- What is being asked -
Look through the entries below and return all lines including the word "sodium".

- Dataset records -
DFT results

- intermetallic Ti7Mn2 [C2/m], +1.6% biaxial strain parallel to (001), zero out-of-plane strain: DFT-r2SCAN average nearest-neighbor distance 2.551 Å, shortest Ti–X distance (X in the first shell) 2.503 Å, longest Ti–X distance (X = first-shell neighbor) 3.089 Å
- intermetallic FeCo4Cu3 [Pmmm], +3% biaxial strain parallel to (100), zero out-of-plane strain: DFT-PBEsol average nearest-neighbor distance 2.496 Å, shortest Fe–X distance (X in the first shell) 2.506 Å, longest Fe–X distance (X = first-shell neighbor) 2.556 Å
- Ni3Ag3Ga2 [Pmmm], on the lattice of Ni3Cu3Ga2: DFT-r2SCAN average nearest-neighbor distance 2.463 Å, mean Ag-site bond distance (CN = 12) 2.551 Å
- carbon disulfide [Pa-3], +1.6% biaxial strain parallel to (001), zero out-of-plane strain: HSE06+D3 average nearest-neighbor distance 1.542 Å, shortest S–X distance (X in the first shell) 1.542 Å, longest S–X distance (X = first-shell neighbor) 1.542 Å
- intermetallic TaIr [Pnma]: DFT-r2SCAN (remark: doubtful) average nearest-neighbor distance 2.647 Å, a 5.317 Å, b lattice parameter 4.455 Å, unit-cell edge length c 5.488 Å
- Na3Ag3As2 [R-3m], on the lattice of Na3Ag3Sb2: DFT-HSE06 average nearest-neighbor distance 2.885 Å, mean As-site bond distance (CN = 3) 2.596 Å
- Na2InNiF8 (sodium indium nickel fluoride) [P2/m], constrained to the Ag2InNiF8 lattice: rev-vdW-DF2 average nearest-neighbor distance 2.006 Å, mean Na-site bond distance (CN = 6) 2.368 Å
- intermetallic Mo3Co3Ni2 [Pmm2], constrained to the Mo3Co3Pt2 lattice: DFT-PBEsol average nearest-neighbor distance 2.434 Å, mean Ni-site bond distance (CN = 12) 2.673 Å
- Y3PdZn2 [P4/mmm], +2.4% uniaxial strain along [001], other dimensions held: DFT-r2SCAN average nearest-neighbor distance 3.069 Å, shortest Zn–X distance (X in the first shell) 3.083 Å, longest Zn–X distance (X = first-shell neighbor) 3.622 Å
- ScGe2InTe5 [P3m1], on the lattice of ScGe2BiTe5: r²SCAN+rVV10 average nearest-neighbor distance 2.918 Å, mean In-site bond distance (CN = 6) 3.030 Å
- tin selenide [Pm-3m], constrained to the SnTe lattice: DFT-r2SCAN average nearest-neighbor distance 3.363 Å, mean Se-site bond distance (CN = 8) 3.363 Å
- lead iron tantalate [Pmm2], +2% strain along the [001] axis, no transverse cell relaxation: DFT-r2SCAN (remark: not the ground state) average nearest-neighbor distance 2.015 Å, shortest Pb–X distance (X in the first shell) 2.376 Å, longest Pb–X distance (X = first-shell neighbor) 3.285 Å
- C3H5N3O8 [Cmc21], -1.5% biaxial strain parallel to (001), zero out-of-plane strain: r²SCAN+D3(BJ) average nearest-neighbor distance 1.178 Å, shortest C–X distance (X in the first shell) 1.086 Å, longest C–X distance (X = first-shell neighbor) 1.087 Å
- Ca2GeS4 [P21/m], +2.4% strain along the [001] axis, no transverse cell relaxation: DFT-HSE06 average nearest-neighbor distance 2.387 Å, shortest Ca–X distance (X in the first shell) 2.830 Å, longest Ca–X distance (X = first-shell neighbor) 3.032 Å
- NaLi2AcP2 (sodium lithium actinium phosphide) [P-3m1], +1.6% strain along the [0001] axis, no transverse cell relaxation: DFT-HSE06 average nearest-neighbor distance 2.738 Å, shortest P–X distance (X in the first shell) 2.627 Å, longest P–X distance (X = first-shell neighbor) 3.166 Å
- CuO [P42/mmc], +3% shear strain between [001] and [100]: DFT-r2SCAN average nearest-neighbor distance 1.935 Å, shortest O–X distance (X in the first shell) 1.934 Å, longest O–X distance (X = first-shell neighbor) 1.939 Å
- HfSnMgN (hafnium tin magnesium nitride) [Cmcm], constrained to the HfSnZnN lattice: r²SCAN+rVV10 average nearest-neighbor distance 2.219 Å, mean Mg-site bond distance (CN = 2) 2.592 Å
- intermetallic PdIn5 [P4/mmm], +1.5% strain along the [110] axis, no transverse cell relaxation: DFT-r2SCAN average nearest-neighbor distance 2.841 Å, shortest In–X distance (X in the first shell) 2.799 Å, longest In–X distance (X = first-shell neighbor) 3.313 Å
- intermetallic YPd2Mg3 [P6/mmm], constrained to the YNi2Mg3 lattice: DFT-r2SCAN average nearest-neighbor distance 2.715 Å, mean Pd-site bond distance (CN = 6) 2.613 Å
- FrKNaSb [P-3m1], on the lattice of FrRbNaSb: DFT-HSE06 average nearest-neighbor distance 3.573 Å, mean K-site bond distance (CN = 11) 3.780 Å
- La2OsRhSi4 (lanthanum osmium rhodium silicide) [Amm2], +2% strain along the [100] axis, no transverse cell relaxation: DFT-r2SCAN average nearest-neighbor distance 2.611 Å, shortest Os–X distance (X in the first shell) 2.396 Å, longest Os–X distance (X = first-shell neighbor) 2.427 Å
- LiIn5S4Se4 [P-42m], +2% strain along the [110] axis, no transverse cell relaxation: DFT-r2SCAN average nearest-neighbor distance 2.508 Å, shortest Li–X distance (X in the first shell) 2.454 Å, longest Li–X distance (X = first-shell neighbor) 2.461 Å
- Zn3Ge (zinc germanide) [Pmmn], constrained to the Cu3Ge lattice: DFT-r2SCAN average nearest-neighbor distance 2.538 Å, mean Zn-site bond distance (CN = 12) 2.595 Å
- ordered Cd0.6Zn0.4Se0.4Te0.6 [R3m], sheared by +4.5% between the [1-100] and [0001] axes: DFT-r2SCAN average nearest-neighbor distance 2.628 Å, shortest Zn–X distance (X in the first shell) 2.452 Å, longest Zn–X distance (X = first-shell neighbor) 2.688 Å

- Reply to the exercise -
- Na2InNiF8 (sodium indium nickel fluoride) [P2/m], constrained to the Ag2InNiF8 lattice: rev-vdW-DF2 average nearest-neighbor distance 2.006 Å, mean Na-site bond distance (CN = 6) 2.368 Å
- NaLi2AcP2 (sodium lithium actinium phosphide) [P-3m1], +1.6% strain along the [0001] axis, no transverse cell relaxation: DFT-HSE06 average nearest-neighbor distance 2.738 Å, shortest P–X distance (X in the first shell) 2.627 Å, longest P–X distance (X = first-shell neighbor) 3.166 Å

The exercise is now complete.